Problem to work on => Look through the entries below and report every line that has "optical".

Excerpted data =>
++++

First-principles data

1. MgInAlTe4 [I-4]: HISS+SOC (remark: without LO-TO splitting) ω_max(Γ) 325 cm-1
2. SrCaIn4O8 [F-43m]: BLYP me* 0.31 m₀
3. Cs-K-Be-Bi compound Cs2K2BeBi2 [No. 166]: PBEsol ΔHf -0.26 eV per atom
4. CoNi3Mn2 [P2/m], on the lattice of CoNi3Al2: HSE06 total magnetic moment per atom 2.17 μ_B/atom
5. GdKPo2 [No. 194]: SCAN+rVV10 ΔHf -1.16 eV per atom
6. Mg-Zr-Ag compound MgZr4Ag [No. 123]: HSE06 lowest optical phonon frequency at Γ (imaginary shown as negative) 65.36 cm-1
7. Ag-Ni compound AgNi5 [No. 47]: r2SCAN total magnetic moment per atom 0.58 μ_B/atom
8. sodium copper selenide NaCuSe [No. 63]: PBEsol lowest optical phonon frequency at Γ (imaginary shown as negative) 33.08 cm-1, average electronic part of the relative permittivity 6.541, long-wavelength refractive index n∞ averaged over polarisation directions 2.558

++++

Answer space =>
6. Mg-Zr-Ag compound MgZr4Ag [No. 123]: HSE06 lowest optical phonon frequency at Γ (imaginary shown as negative) 65.36 cm-1
8. sodium copper selenide NaCuSe [No. 63]: PBEsol lowest optical phonon frequency at Γ (imaginary shown as negative) 33.08 cm-1, average electronic part of the relative permittivity 6.541, long-wavelength refractive index n∞ averaged over polarisation directions 2.558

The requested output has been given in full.